## Try it:
Reproduce the data that follows precisely.

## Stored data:
First-principles data

TiBa2Si2O8 (P4bm)
functional: HSE06
remark: or more
HSE06 electron effective mass along the heaviest direction: 50 m₀

AgOTf (AgCSO3F3) (R-3), carriers: electrons
functional: HSE06
remark: or more
HSE06 electron effective mass along the heaviest direction: 50 m₀

Ruddlesden–Popper Ti2Sr3O7, carriers: electrons
functional: HSE06
remark: or more
HSE06 electron effective mass along the heaviest direction: 50 m₀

## Exercise response:
First-principles data

TiBa2Si2O8 (P4bm)
functional: HSE06
remark: or more
HSE06 electron effective mass along the heaviest direction: 50 m₀

AgOTf (AgCSO3F3) (R-3), carriers: electrons
functional: HSE06
remark: or more
HSE06 electron effective mass along the heaviest direction: 50 m₀

Ruddlesden–Popper Ti2Sr3O7, carriers: electrons
functional: HSE06
remark: or more
HSE06 electron effective mass along the heaviest direction: 50 m₀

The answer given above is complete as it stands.